Copy out all the data, word for word.

PROVIDED DATA section start

{"compound": "glassy Ge41Sb35Se15S9", "method": "ML-r²SCAN+rVV10", "remark": "a learned potential made the glass", "elastic modulus (E) [GPa]": 39}
{"compound": "melt-quenched amorphous W68B32", "method": "ML-r2SCAN", "remark": "a learned potential made the glass; the modulus is about 15% above a fully relaxed glass's", "elastic modulus (E) [GPa]": 287}
{"compound": "glassy Ti39C45Cd16 (ρ = 1.996 g/cm³)", "method": "ML-r²SCAN+rVV10", "remark": "a learned potential made the glass", "elastic modulus (E) [GPa]": 133}
{"compound": "amorphous Hf84Sr10Al6 oxide", "method": "ML-r²SCAN+rVV10", "remark": "a learned potential made the glass", "elastic modulus (E) [GPa]": 136}
{"compound": "glassy 62ZrO2-38SrO (mol%)", "method": "ML-r²SCAN+rVV10", "remark": "a learned potential made the glass", "elastic modulus (E) [GPa]": 93}
{"compound": "amorphous H40C36Si10O14 at 2.617 g/cm³", "method": "ML-r²SCAN+rVV10", "remark": "a learned potential made the glass", "elastic modulus (E) [GPa]": 226}
{"compound": "glassy 47.8Y2O3-19.1Ta2O5-26.1TiO2-7Al2O3 (mol%)", "method": "ML-r²SCAN+rVV10", "remark": "a learned potential made the glass", "elastic modulus (E) [GPa]": 116}
{"compound": "glassy 54SiO2-22.2GeO2-18ZrO2-5.8Na2O (mol%)", "method": "ML-r²SCAN+rVV10", "remark": "a learned potential made the glass", "elastic modulus (E) [GPa]": 63}
{"compound": "glassy 53TiO2-47BaO (mol%)", "method": "ML-r²SCAN+rVV10", "remark": "a learned potential made the glass", "elastic modulus (E) [GPa]": 60}
{"compound": "amorphous Si60P32Zr8 oxide", "method": "ML-r²SCAN+rVV10", "remark": "a learned potential made the glass", "elastic modulus (E) [GPa]": 62}
{"compound": "glassy 84.5HfO2-7Nb2O5-8.6SiO2 (mol%)", "method": "ML-r²SCAN+rVV10", "remark": "a learned potential made the glass", "elastic modulus (E) [GPa]": 133}
{"compound": "amorphous Si75B19Zr6 oxide", "method": "ML-r²SCAN+rVV10", "remark": "a learned potential made the glass", "elastic modulus (E) [GPa]": 55}
{"compound": "glassy 87ZrO2-13SiO2 (mol%)", "method": "ML-r²SCAN+rVV10", "remark": "a learned potential made the glass", "elastic modulus (E) [GPa]": 130}
{"compound": "glassy 40.8Al2O3-59.2WO3 (mol%)", "method": "ML-r²SCAN+rVV10", "remark": "a learned potential made the glass", "elastic modulus (E) [GPa]": 69}
{"compound": "glassy 34.2In2O3-40.3MgO-25.5GeO2 (mol%)", "method": "ML-r²SCAN+rVV10", "remark": "a learned potential made the glass", "elastic modulus (E) [GPa]": 107}
{"compound": "melt-quenched amorphous Fe58B28Ta14", "method": "ML-r2SCAN", "remark": "a learned potential made the glass; the modulus is about 15% above a fully relaxed glass's", "elastic modulus (E) [GPa]": 197}
{"compound": "glassy 71ZrO2-29La2O3 (mol%)", "method": "ML-r²SCAN+rVV10", "remark": "a learned potential made the glass", "elastic modulus (E) [GPa]": 106}
{"compound": "glassy 65.6ZrO2-31.8TiO2-2.6Sc2O3 (mol%)", "method": "ML-r²SCAN+rVV10", "remark": "a learned potential made the glass", "elastic modulus (E) [GPa]": 136}
{"compound": "glassy 54.7ZrO2-29.1HfO2-9.9Al2O3-6.4Y2O3 (mol%)", "method": "ML-r²SCAN+rVV10", "remark": "a learned potential made the glass", "elastic modulus (E) [GPa]": 140}
{"compound": "amorphous As41In21Al20Ga18 oxide", "method": "ML-r²SCAN+rVV10", "remark": "a learned potential made the glass", "elastic modulus (E) [GPa]": 87}
{"compound": "glassy 55In2O3-31ZnO-14GeO2 (mol%)", "method": "ML-r²SCAN+rVV10", "remark": "a learned potential made the glass", "elastic modulus (E) [GPa]": 103}
{"compound": "melt-quenched amorphous Sc88C12 (ρ = 2.512 g/cm³)", "method": "ML-r²SCAN+rVV10", "remark": "a learned potential made the glass", "elastic modulus (E) [GPa]": 74}
{"compound": "glassy 39.9La2O3-46.2PbO-14WO3 (mol%)", "method": "ML-r²SCAN+rVV10", "remark": "a learned potential made the glass", "elastic modulus (E) [GPa]": 51}
{"compound": "glassy C80H8Si6O6 (ρ = 2.649 g/cm³)", "method": "ML-r²SCAN+rVV10", "remark": "a learned potential made the glass", "elastic modulus (E) [GPa]": 347}
{"compound": "glassy 37.9Al2O3-33.1ZrO2-22.1HfO2-6.9SiO2 (mol%)", "method": "ML-r²SCAN+rVV10", "remark": "a learned potential made the glass", "elastic modulus (E) [GPa]": 145}
{"compound": "glassy Nb0.68Zr0.25Al0.07O1.793N0.341", "method": "ML-r²SCAN+rVV10", "remark": "a learned potential made the glass", "elastic modulus (E) [GPa]": 111}
{"compound": "glassy Al0.48Hf0.38Ge0.14O0.974N0.524", "method": "ML-r²SCAN+rVV10", "remark": "a learned potential made the glass", "elastic modulus (E) [GPa]": 159}
{"compound": "glassy In0.47Al0.32Sc0.12Y0.09O0.689N0.541", "method": "ML-r²SCAN+rVV10", "remark": "a learned potential made the glass", "elastic modulus (E) [GPa]": 122}
{"compound": "amorphous Zn72Al17B11 oxynitride with 65% N", "method": "ML-r²SCAN+rVV10", "remark": "a learned potential made the glass", "elastic modulus (E) [GPa]": 108}
{"compound": "amorphous Hf92Si8 oxynitride with 80% N", "method": "ML-r²SCAN+rVV10", "remark": "a learned potential made the glass", "elastic modulus (E) [GPa]": 174}
{"compound": "glassy B41H34Cu25 (ρ = 2.744 g/cm³)", "method": "ML-r²SCAN+rVV10", "remark": "a learned potential made the glass", "elastic modulus (E) [GPa]": 310}
{"compound": "melt-quenched amorphous Cu59Ta41", "method": "ML-r2SCAN", "remark": "a learned potential made the glass; the modulus is about 15% above a fully relaxed glass's", "elastic modulus (E) [GPa]": 120}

PROVIDED DATA section end

# SOLUTION
{"compound": "glassy Ge41Sb35Se15S9", "method": "ML-r²SCAN+rVV10", "remark": "a learned potential made the glass", "elastic modulus (E) [GPa]": 39}
{"compound": "melt-quenched amorphous W68B32", "method": "ML-r2SCAN", "remark": "a learned potential made the glass; the modulus is about 15% above a fully relaxed glass's", "elastic modulus (E) [GPa]": 287}
{"compound": "glassy Ti39C45Cd16 (ρ = 1.996 g/cm³)", "method": "ML-r²SCAN+rVV10", "remark": "a learned potential made the glass", "elastic modulus (E) [GPa]": 133}
{"compound": "amorphous Hf84Sr10Al6 oxide", "method": "ML-r²SCAN+rVV10", "remark": "a learned potential made the glass", "elastic modulus (E) [GPa]": 136}
{"compound": "glassy 62ZrO2-38SrO (mol%)", "method": "ML-r²SCAN+rVV10", "remark": "a learned potential made the glass", "elastic modulus (E) [GPa]": 93}
{"compound": "amorphous H40C36Si10O14 at 2.617 g/cm³", "method": "ML-r²SCAN+rVV10", "remark": "a learned potential made the glass", "elastic modulus (E) [GPa]": 226}
{"compound": "glassy 47.8Y2O3-19.1Ta2O5-26.1TiO2-7Al2O3 (mol%)", "method": "ML-r²SCAN+rVV10", "remark": "a learned potential made the glass", "elastic modulus (E) [GPa]": 116}
{"compound": "glassy 54SiO2-22.2GeO2-18ZrO2-5.8Na2O (mol%)", "method": "ML-r²SCAN+rVV10", "remark": "a learned potential made the glass", "elastic modulus (E) [GPa]": 63}
{"compound": "glassy 53TiO2-47BaO (mol%)", "method": "ML-r²SCAN+rVV10", "remark": "a learned potential made the glass", "elastic modulus (E) [GPa]": 60}
{"compound": "amorphous Si60P32Zr8 oxide", "method": "ML-r²SCAN+rVV10", "remark": "a learned potential made the glass", "elastic modulus (E) [GPa]": 62}
{"compound": "glassy 84.5HfO2-7Nb2O5-8.6SiO2 (mol%)", "method": "ML-r²SCAN+rVV10", "remark": "a learned potential made the glass", "elastic modulus (E) [GPa]": 133}
{"compound": "amorphous Si75B19Zr6 oxide", "method": "ML-r²SCAN+rVV10", "remark": "a learned potential made the glass", "elastic modulus (E) [GPa]": 55}
{"compound": "glassy 87ZrO2-13SiO2 (mol%)", "method": "ML-r²SCAN+rVV10", "remark": "a learned potential made the glass", "elastic modulus (E) [GPa]": 130}
{"compound": "glassy 40.8Al2O3-59.2WO3 (mol%)", "method": "ML-r²SCAN+rVV10", "remark": "a learned potential made the glass", "elastic modulus (E) [GPa]": 69}
{"compound": "glassy 34.2In2O3-40.3MgO-25.5GeO2 (mol%)", "method": "ML-r²SCAN+rVV10", "remark": "a learned potential made the glass", "elastic modulus (E) [GPa]": 107}
{"compound": "melt-quenched amorphous Fe58B28Ta14", "method": "ML-r2SCAN", "remark": "a learned potential made the glass; the modulus is about 15% above a fully relaxed glass's", "elastic modulus (E) [GPa]": 197}
{"compound": "glassy 71ZrO2-29La2O3 (mol%)", "method": "ML-r²SCAN+rVV10", "remark": "a learned potential made the glass", "elastic modulus (E) [GPa]": 106}
{"compound": "glassy 65.6ZrO2-31.8TiO2-2.6Sc2O3 (mol%)", "method": "ML-r²SCAN+rVV10", "remark": "a learned potential made the glass", "elastic modulus (E) [GPa]": 136}
{"compound": "glassy 54.7ZrO2-29.1HfO2-9.9Al2O3-6.4Y2O3 (mol%)", "method": "ML-r²SCAN+rVV10", "remark": "a learned potential made the glass", "elastic modulus (E) [GPa]": 140}
{"compound": "amorphous As41In21Al20Ga18 oxide", "method": "ML-r²SCAN+rVV10", "remark": "a learned potential made the glass", "elastic modulus (E) [GPa]": 87}
{"compound": "glassy 55In2O3-31ZnO-14GeO2 (mol%)", "method": "ML-r²SCAN+rVV10", "remark": "a learned potential made the glass", "elastic modulus (E) [GPa]": 103}
{"compound": "melt-quenched amorphous Sc88C12 (ρ = 2.512 g/cm³)", "method": "ML-r²SCAN+rVV10", "remark": "a learned potential made the glass", "elastic modulus (E) [GPa]": 74}
{"compound": "glassy 39.9La2O3-46.2PbO-14WO3 (mol%)", "method": "ML-r²SCAN+rVV10", "remark": "a learned potential made the glass", "elastic modulus (E) [GPa]": 51}
{"compound": "glassy C80H8Si6O6 (ρ = 2.649 g/cm³)", "method": "ML-r²SCAN+rVV10", "remark": "a learned potential made the glass", "elastic modulus (E) [GPa]": 347}
{"compound": "glassy 37.9Al2O3-33.1ZrO2-22.1HfO2-6.9SiO2 (mol%)", "method": "ML-r²SCAN+rVV10", "remark": "a learned potential made the glass", "elastic modulus (E) [GPa]": 145}
{"compound": "glassy Nb0.68Zr0.25Al0.07O1.793N0.341", "method": "ML-r²SCAN+rVV10", "remark": "a learned potential made the glass", "elastic modulus (E) [GPa]": 111}
{"compound": "glassy Al0.48Hf0.38Ge0.14O0.974N0.524", "method": "ML-r²SCAN+rVV10", "remark": "a learned potential made the glass", "elastic modulus (E) [GPa]": 159}
{"compound": "glassy In0.47Al0.32Sc0.12Y0.09O0.689N0.541", "method": "ML-r²SCAN+rVV10", "remark": "a learned potential made the glass", "elastic modulus (E) [GPa]": 122}
{"compound": "amorphous Zn72Al17B11 oxynitride with 65% N", "method": "ML-r²SCAN+rVV10", "remark": "a learned potential made the glass", "elastic modulus (E) [GPa]": 108}
{"compound": "amorphous Hf92Si8 oxynitride with 80% N", "method": "ML-r²SCAN+rVV10", "remark": "a learned potential made the glass", "elastic modulus (E) [GPa]": 174}
{"compound": "glassy B41H34Cu25 (ρ = 2.744 g/cm³)", "method": "ML-r²SCAN+rVV10", "remark": "a learned potential made the glass", "elastic modulus (E) [GPa]": 310}
{"compound": "melt-quenched amorphous Cu59Ta41", "method": "ML-r2SCAN", "remark": "a learned potential made the glass; the modulus is about 15% above a fully relaxed glass's", "elastic modulus (E) [GPa]": 120}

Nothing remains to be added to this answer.